◆ **Work instructions**
From the entries below, transcribe exactly the lines between the line holding "PbSnO3/Sr0.5Pb0.5ZrO3 on BiLuO3(001)" and the line holding "CaTiO3/PbSnO3 heterostructure, pseudomorphic", inclusive; skip all other lines.

━━━━━━━━━━

Approximate values from a learned model for possibly hypothetical materials (not calculations).

Formula  Functional  Remark  Estimated Tauc optical gap [eV]
amorphous AlGeSe (atomic ratio Al:Ge:Se = 11:55:34)  ML-r2SCAN with HSE06's shift  a learned potential made the glass; this method failed a lab check  0.8
amorphous GeTeSe (atomic ratio Ge:Te:Se = 17:41:42)  ML-r2SCAN with HSE06's shift  a learned potential made the glass; this method failed a lab check  1.0
amorphous Ge28Hf4Ti1.3O66.7  ML-r2SCAN with HSE06's shift  a learned potential made the glass; this method failed a lab check  4.9
amorphous Ta16.8Zr13.7O69.5  ML-r2SCAN with HSE06's shift  a learned potential made the glass; this method failed a lab check  4.8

Estimates, from a fitted model

Answer: the room-temperature ML-estimated atomic volume Ω of Ba2 Mg1 Te3 is 37 Å³.
Worth remembering: Cl13 H11 N2 O6 Zn6 has an ML-estimated mean atomic volume of 15.53 Å^3.
Lab notebook, p. 12: Au6 F2 H8 N2 O9, ML-estimated volume per atom V₀ = 12.59 Å³ per atom
TbH6Au3C6N6O3 displays an ML-estimated atomic volume of 14.40 Å³.
The ML-estimated volume per atom associated with Lu1 Na2 O4 is 13.85 Å³ per atom.
So the ML-estimated atomic volume of Fe1 H8 O14 P2 V2 is 9.85 Å³.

# A fitted model's guesses for known or invented materials

Within ML-DFT-r2SCAN, Ba₆Hf₅PaO₁₇N (#47) (remark: without LO-TO splitting) is found to have a maximum zone-center phonon frequency (no LO-TO splitting) of 835 cm-1.
Within ML-r2SCAN+rVV10, LiNaHgI₄ (#82) (remark: without LO-TO splitting) is found to have a maximum zone-center phonon frequency (no LO-TO splitting) of 273 cm-1.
Within ML-r2SCAN, Mo3SiSr (I4mm) is found to have an interband ε2 (5 eV) of 9.
NbMnSi (P-62m) was studied in ML-r2SCAN, where its isochoric specific heat at 298 K equals 0.37 J/(g K).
Estimates from a network trained on simulations for possibly hypothetical materials (not first-principles results).

BaYZn3CoO7 in Cmc21
functional: ML-r²SCAN+U
remark: without LO-TO splitting
top zone-centre optical mode: 669 cm^-1

monoclinic Sr<sub>2</sub>Ca<sub>7</sub>HPtN<sub>9</sub> in #6
functional: ML-DFT (r2SCAN)
remark: without LO-TO splitting
top zone-centre optical mode: 1688 cm^-1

Predictions of a model fitted to DFT for known or invented materials (not simulated directly):

BaTi0.25Hf0.75O3/SrZrO3 heterostructure, pseudomorphic on Ba0.5Pb0.5SnO3(001) by an ML model of a dielectric-dependent hybrid + SOC (remark: this method failed a lab check) => hole barrier from the first layer into the second 0.31 eV
β-Al1.5Ga0.5O3/β-In0.5Ga1.5O3 on β-Ga2O3(−201) by an ML model of a dielectric-dependent hybrid + SOC (remark: this method failed a lab check) => hole barrier from the first layer into the second -0.66 eV
Ba0.5Pb0.5Hf0.5Ti0.5O3/BiLuO3 heterostructure, pseudomorphic on Ba0.5Pb0.5Hf0.5Ti0.5O3(001) by an ML model of a dielectric-dependent hybrid + SOC (remark: this method failed a lab check) => hole barrier from the first layer into the second -0.60 eV
PbSnO3/Sr0.5Pb0.5ZrO3 on BiLuO3(001) by an ML model of a dielectric-dependent hybrid + SOC (remark: this method failed a lab check) => hole barrier from the first layer into the second -0.29 eV
Bi0.5La0.5ScO3/NaTaO3 heterostructure, pseudomorphic on KTaO3(001) by an ML model of a dielectric-dependent hybrid + SOC (remark: this method failed a lab check) => hole barrier from the first layer into the second 0.89 eV
SrTi0.75Zr0.25O3/NaNbO3 heterostructure, pseudomorphic on NdGaO3(001) by an ML model of a dielectric-dependent hybrid + SOC (remark: this method failed a lab check) => hole barrier from the first layer into the second 0.13 eV
LaY0.75Al0.25O3/BaSnO3 heterostructure, pseudomorphic on BaTiO3(001) by an ML model of a dielectric-dependent hybrid + SOC (remark: this method failed a lab check) => hole barrier from the first layer into the second 0.67 eV
LaScO3/BaSnO3 heterostructure, pseudomorphic on PrScO3(001) by an ML model of a dielectric-dependent hybrid + SOC (remark: this method failed a lab check) => hole barrier from the first layer into the second 0.60 eV
CaTiO3/PbSnO3 heterostructure, pseudomorphic on YAlO3(001) by an ML model of a dielectric-dependent hybrid + SOC (remark: this method failed a lab check) => hole barrier from the first layer into the second -0.61 eV
β-Ga2O3/β-AlGa0.75In0.25O3 heterostructure, pseudomorphic on β-Al0.25Ga1.75O3(010) by an ML model of a dielectric-dependent hybrid + SOC (remark: this method failed a lab check) => hole barrier from the first layer into the second 0.07 eV
β-In0.5Al1.5O3/β-AlGa0.75In0.25O3 heterostructure, pseudomorphic on β-Al0.5In0.25Ga1.25O3(010) by an ML model of a dielectric-dependent hybrid + SOC (remark: this method failed a lab check) => hole barrier from the first layer into the second -0.17 eV
La0.5Y0.5Al0.5Sc0.5O3/Sr0.5Ba0.5TiO3 heterostructure, pseudomorphic on LaGaO3(001) by an ML model of a dielectric-dependent hybrid + SOC (remark: this method failed a lab check) => hole barrier from the first layer into the second -0.37 eV
β-AlGaO3/β-In0.25Al0.75GaO3 heterostructure, pseudomorphic on β-Al0.25Ga1.75O3(001) by an ML model of a dielectric-dependent hybrid + SOC (remark: this method failed a lab check) => hole barrier from the first layer into the second -0.09 eV
SrTi0.25Hf0.75O3/Sr0.5Ba0.5HfO3 heterostructure, pseudomorphic on La0.5Bi0.5In0.5Y0.5O3(001) by an ML model of a dielectric-dependent hybrid + SOC (remark: this method failed a lab check) => hole barrier from the first layer into the second 0.22 eV
La0.5Y0.5Al0.75In0.25O3/PbGe0.5Ti0.5O3 heterostructure, pseudomorphic on K0.5Ag0.5TaO3(001) by an ML model of a dielectric-dependent hybrid + SOC (remark: this method failed a lab check) => hole barrier from the first layer into the second -1.23 eV
β-Al1.25In0.5Ga0.25O3/β-AlGa0.5In0.5O3 heterostructure, pseudomorphic on β-Al1.25In0.5Ga0.25O3(−201) by an ML model of a dielectric-dependent hybrid + SOC (remark: this method failed a lab check) => hole barrier from the first layer into the second -0.13 eV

Task: estimate the ML-r2SCAN+rVV10 result for amorphous Al58Hf42 oxide (remark: a learned potential made the glass).
Answer: material density 6.36 g/cm^3

Q: What does ML-r2SCAN with HSE06 band edges give for an Al_{Be} center in BeCN2 in I-4m2, No. 119 (remark: further charges may be stable)?
A: The charge-state transition level (0/+) referenced to the VBM is 3.12 eV.

Task: estimate the ML-r²SCAN result for MgBeSiO4 in Pnma, No. 62.
Answer: predicted energy gap 6.49 eV

Task: estimate the ML-r²SCAN result for Zn2Ni3Hg10Pd15Rh10 in P-6, No. 174.
Answer: formation energy -0.06 eV atom⁻¹

Q: What does ML-r²SCAN give for the (110) surface of Li2PO2N in Cmc21?
A: The γ_surf is 0.77 J/m².

Task: estimate the ML-r2SCAN+rVV10 result for Ca4Te3Cl2 in Pmmm, No. 47.
Answer: hole effective mass 0.61 m_0

Q: What does ML-r2SCAN+rVV10 give for Cr (110) on a LiGaO2 (100) (β-NaFeO2 type) substrate (remark: this method failed a lab check)?
A: The interfacial cleavage energy is 2.43 J/m².

Q: What does ML-r²SCAN give for CdSc4Zr(SbO4)6 in Cm, No. 8?
A: The predicted energy gap is 2.57 eV.

Q: What does ML-r2SCAN+rVV10 give for amorphous As44Ge30In26 (remark: a learned potential made the glass)?
A: The ΔE_form is -0.10 eV atom⁻¹.

Q: What does ML-r2SCAN+rVV10 give for RbLi2SbS4 in I-42m, No. 121 (300 K)?
A: The lattice thermal conductivity κ_l in the absence of isotopic disorder is 1.82 W/(m K).

Task: estimate the ML-r2SCAN+rVV10 result for a neutral V_{Cd} center in Ag2CdSiTe4 in I-42m, No. 121 (at the Cd-rich extreme).
Answer: formation energy E_f 1.58 eV

Q: What does ML-r²SCAN give for Sc10In3Bi3(21-30) surface in P-62m, No. 189?
A: The E_vac − E_F is 3.98 eV.

Task: estimate the ML-r²SCAN result for MnWPt6 in P-6m2, No. 187.
Answer: shear modulus of elasticity 90 GPa

Task: estimate the ML-r2SCAN+rVV10 result for Ce15U5Tl15Se24S16 in R-3m, No. 166.
Answer: CBM effective mass 9.4 m_0

Q: What does ML-r2SCAN+rVV10 with HSE06 band edges give for a film of hexagonal close-packed Lu (0001) on orthorhombic perovskite GdGaO3 (100) (remark: this method failed a lab check; 4f levels left out)?
A: The E_c − E_F at the interface is 1.43 eV.

Task: estimate the ML-r2SCAN, with HSE06's ε∞ result for Ca8O21 in P1, No. 1.
Answer: static dielectric constant κ 9.4

Q: What does ML-r2SCAN+U give for a neutral V_{O} center in CaAuO2 in Cmce, No. 64 (at the O-rich extreme)?
A: The formation energy E_f is 2.10 eV.

Task: estimate the ML-PBEsol result for Y14Zr5Sc4N23 in R3m.
Answer: bulk modulus 192 GPa

Task: estimate the ML-r²SCAN result for UTiZr2N4 in R3m, No. 160.
Answer: shear modulus of elasticity 137 GPa

Q: What does ML-r²SCAN give for VRh6Sb in P4/mmm, No. 123?
A: The unscreened plasma frequency is 4.28 eV.

Task: estimate the ML-r²SCAN result for HfSi3(100) surface in Imm2, No. 44.
Answer: energy of fluorine adsorption with the regularized-restored SCAN (r²SCAN) functional -1.94 eV

Q: What does ML-PBEsol give for Mn12RuSn3 in Im-3m, No. 229?
A: The shear modulus of elasticity is 80 GPa.

Task: estimate the ML-r²SCAN result for NaUO2(AsO4) in P-1, No. 2.
Answer: CBM effective mass 35 m_0

Task: estimate the ML-r2SCAN with HSE06's shift result for glassy LaSiTe (atomic ratio La:Si:Te = 63:20:17) (remark: a learned potential made the glass; this method failed a lab check).
Answer: predicted E_g (Tauc) 2.23 eV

amorphous 37.9TiO2–18.3Nb2O5–26ZrO2–17.8SiO2 (mol%) / ML-r²SCAN+rVV10 (remark: a learned potential made the glass) / elastic modulus: 96 GPa
Y4Mg6Ir3Rh2 in P-3m1, (0001) facet / ML-r²SCAN / E_vac − EF: 3.25 eV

Learned estimates of DFT results for real and hypothetical materials (not calculations):

Calculations on Sr2Mg2Al2ZnIn3 in P-4m2, tetragonal with ML-r2SCAN meta-GGA yield an Im ε_inter at ħω = 1 eV of 17.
Estimates, from a fitted model

For each compound: ML-estimated band gap [electron volts]; ML-estimated total thermal conductivity [W/(m K)]; ML-estimated volume per atom [Å³]; ML-estimated highest optical phonon frequency [cm⁻¹]
Dy0.23Er0.77AsO4 | 5.50 6.5 13.04 900
CuY2Ge3O10 | 3.40 3.8 13.17 910
NaInZnTe3 | 1.66 0.74 31.5 210
Ga2OSe3Zn | 2.69 2.4 21.4 520
Ag2BeGeS4 | 2.89 0.8 19.56 540
AlTeBi3O9 | 3.01 1.4 13.50 810
In0.98Ga0.02As | 0.42 14 27.8 230
Na0.15Cd2In3Cu2.85S8 [F-43m] | 1.71 2.3 22.3 340
Zn0.3Ga0.5P0.7S0.5 | 1.77 4.3 19.80 410
PrNa0.8Rb0.2TeS | 2.43 1.3 30.0 230
CeCl0.9Br0.1O | 3.18 2.3 19.34 430
Ce3Si1.99Ge0.01S8I | 2.65 1.0 24.2 580
Cs2Mg3Si2Se8 | 3.33 0.77 29.5 480
Zn5GaInSe8 | 2.25 3.1 23.9 260
TaYNi2O6 | 3.08 3.9 11.10 780
Cr2MnSe2O2 | 1.48 3.2 15.59 510
In0.1Ga1.9O3 [R-3c] | 4.90 8 10.08 740
NiAlB14 | 1.56 42 7.66 1100
LiGa0.75In0.25Te2 | 1.86 2.6 29.8 350
RbZnAs | 1.16 3.2 28.3 230
AgI0.3Cl0.7 | 2.65 0.27 24.6 160
N1.96P0.04 | 6.58 1.6 19.13 2600
Sr0.75Eu0.25Se | 2.48 2.7 30.3 150
CrAgP2S5.64Se0.36 | 1.29 1.4 20.5 640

| Compound | Space group | Theory | Result |
|---|---|---|---|
| Cu8SbAs3O16F4 | P-1 | ML-r2SCAN and HSE06 | high-frequency relative permittivity 3.47 |
| Cs3Na9B4As8 | C2 | ML-HSE06 | high-frequency relative permittivity 4.81 |
| Li5CaMg3BO8 | P42/mmc | ML-r2SCAN+U and HSE06 | high-frequency relative permittivity 2.85 |
| ScNiGa3O7 | Aem2 | ML-HSE06 | high-frequency relative permittivity 3.65 |
| CAsSe | P21/c | ML-r2SCAN | high-frequency relative permittivity 6.91 |
| Ba3OsO7 | P4/mbm | ML-HSE06 | high-frequency relative permittivity 5.50 |
| La3YO6 | Cmc21 | ML-r2SCAN+U and HSE06 | high-frequency relative permittivity 3.83 |
| BaPrGaO4 | P212121 | ML-r2SCAN | high-frequency relative permittivity 4.03 |
| Li2Ca3P2O2 | Ibca | ML-HSE06 | high-frequency relative permittivity 5.27 |
| YWSbO6 | P63mc | ML-r2SCANh | high-frequency relative permittivity 4.01 |
| LiNbN2 | R-3m | ML-r2SCAN | r2SCAN-calculated ε_inf 9.8 |
| Ho2CrS4 | Pca21 | ML-r2SCAN | r2SCAN-calculated ε_inf 8.4 |
| Ca3Hf2O7 | Cmcm | ML-r2SCAN | r2SCAN-calculated ε_inf 3.89 |
| EuGdSb2Pd2O12 | P-1 | ML-r2SCAN | r2SCAN-calculated ε_inf 5.76 |
| LiCe2HO3 | Immm | ML-r2SCAN | high-frequency relative permittivity 6.46 |
| LaLu3S6 | P21/m | ML-r2SCAN | r2SCAN-calculated ε_inf 6.35 |
| In2TiO5 (indium titanate) | Pnnm | ML-r2SCAN | high-frequency relative permittivity 4.30 |
| Rb4K2SbAs | P-6m2 | ML-r2SCANh | high-frequency relative permittivity 5.53 |
| LiMgInF6 | P312 | ML-r2SCAN | r2SCAN-calculated ε_inf 2.13 |
| K4Na6Ti6O17 | P-1 | ML-r2SCAN | r2SCAN-calculated ε_inf 3.09 |
| Ti5WO13 | P2/m | ML-HSE06 | high-frequency relative permittivity 5.75 |
| CaGa2SiO6 | P21/c | ML-r2SCAN | high-frequency relative permittivity 3.23 |
| La2YAl3Se3S6 | P-1 | ML-r2SCAN | r2SCAN-calculated ε_inf 5.79 |
| NiS (nickel sulphide) | P63/mmc | ML-HSE06 | high-frequency relative permittivity 10.7 |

La6As3PS2 [C2/m] by ML-r2SCAN+rVV10 => perceptual lightness L* 59.7
Hf2ScBiSb2Pt30 [Pmmm] by ML-DFT (r2SCAN) => perceptual lightness L* 82.5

ML estimates for real and hypothetical materials (not simulated directly).

- Fm3̄m Cu (111) grown on Ima2 Sr₂In₂O₅ (100): ML-r2SCAN+rVV10 (remark: this method failed a lab check) work of separation 1.9 J/m^2
- P4mm BaTiO₃ (110) grown on R3̄m MgB₉N (0001), lattice match 2: ML-r2SCAN+rVV10 (remark: this method failed a lab check) work of separation 1.9 J/m^2
- P4/mmm BaNb₄O₆ (100) grown on Pnnm PtO₂ (110): ML-r2SCAN+rVV10 (remark: this method failed a lab check) work of separation 4.2 J/m^2
- Pbcn W2C(010) on P63/mmc Mg(10-11): ML-r2SCAN+rVV10 (remark: this method failed a lab check) work of separation 3.2 J/m^2
- C2/c Nb₂O₅ (100) grown on Fm3̄m SrS (100): ML-r2SCAN+rVV10 (remark: this method failed a lab check) work of separation 0.6 J/m^2
- Fm-3m CaO(100) on Fm-3m LaP(100), fit 2: ML-r2SCAN+rVV10 (remark: this method failed a lab check) work of separation 0.6 J/m^2
- R3̄m MgAl₂Se₄ (0001) grown on P4₂/mnm SnO₂ (110): ML-r2SCAN+rVV10 (remark: this method failed a lab check) work of separation 0.3 J/m^2
- I4/mcm Mo₅Si₃ (110) grown on Cmcm ZrGe₂ (001), lattice match 3: ML-r2SCAN+rVV10 (remark: this method failed a lab check) work of separation 3.2 J/m^2
- R3̄m RbSmSe₂ (112̄0) grown on C2/c Bi₂Se₃O₁₀ (110): ML-r2SCAN+rVV10 (remark: this method failed a lab check) work of separation 0.6 J/m^2
- R3̄c LaCuO₃ (112̄0) grown on F4̄3m CdSe (110): ML-r2SCAN+rVV10 (remark: this method failed a lab check) work of separation 1.0 J/m^2
- P2₁3 CoSi (110) grown on Pnma Al₃N (001): ML-r2SCAN+rVV10 (remark: this method failed a lab check) work of separation 2.4 J/m^2
- P6/mmm LaZn5(0001) on Pm-3m BaSnO3(100): ML-r2SCAN+rVV10 (remark: this method failed a lab check) work of separation 2.3 J/m^2
- Pm3̄m SrMnO₃ (100) grown on P2₁/c La₂Si₂O₇ (011): ML-r2SCAN+rVV10 (remark: this method failed a lab check) work of separation 1.4 J/m^2
- Pm3̄m NdB₆ (111) grown on I4/mcm Ba₃SiO₅ (112): ML-r2SCAN+rVV10 (remark: this method failed a lab check) work of separation 0.6 J/m^2
- Fm3̄m InTe (111) grown on Fm3̄m RbI (100): ML-r2SCAN+rVV10 (remark: this method failed a lab check) work of separation 0.3 J/m^2
- R3̄c IrF₃ (011̄2) grown on P2₁/m MoTe₂ (001): ML-r2SCAN+rVV10 (remark: this method failed a lab check) work of separation 0.7 J/m^2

━━━━━━━━━━

◆ **Result of the task**
PbSnO3/Sr0.5Pb0.5ZrO3 on BiLuO3(001) by an ML model of a dielectric-dependent hybrid + SOC (remark: this method failed a lab check) => hole barrier from the first layer into the second -0.29 eV
Bi0.5La0.5ScO3/NaTaO3 heterostructure, pseudomorphic on KTaO3(001) by an ML model of a dielectric-dependent hybrid + SOC (remark: this method failed a lab check) => hole barrier from the first layer into the second 0.89 eV
SrTi0.75Zr0.25O3/NaNbO3 heterostructure, pseudomorphic on NdGaO3(001) by an ML model of a dielectric-dependent hybrid + SOC (remark: this method failed a lab check) => hole barrier from the first layer into the second 0.13 eV
LaY0.75Al0.25O3/BaSnO3 heterostructure, pseudomorphic on BaTiO3(001) by an ML model of a dielectric-dependent hybrid + SOC (remark: this method failed a lab check) => hole barrier from the first layer into the second 0.67 eV
LaScO3/BaSnO3 heterostructure, pseudomorphic on PrScO3(001) by an ML model of a dielectric-dependent hybrid + SOC (remark: this method failed a lab check) => hole barrier from the first layer into the second 0.60 eV
CaTiO3/PbSnO3 heterostructure, pseudomorphic on YAlO3(001) by an ML model of a dielectric-dependent hybrid + SOC (remark: this method failed a lab check) => hole barrier from the first layer into the second -0.61 eV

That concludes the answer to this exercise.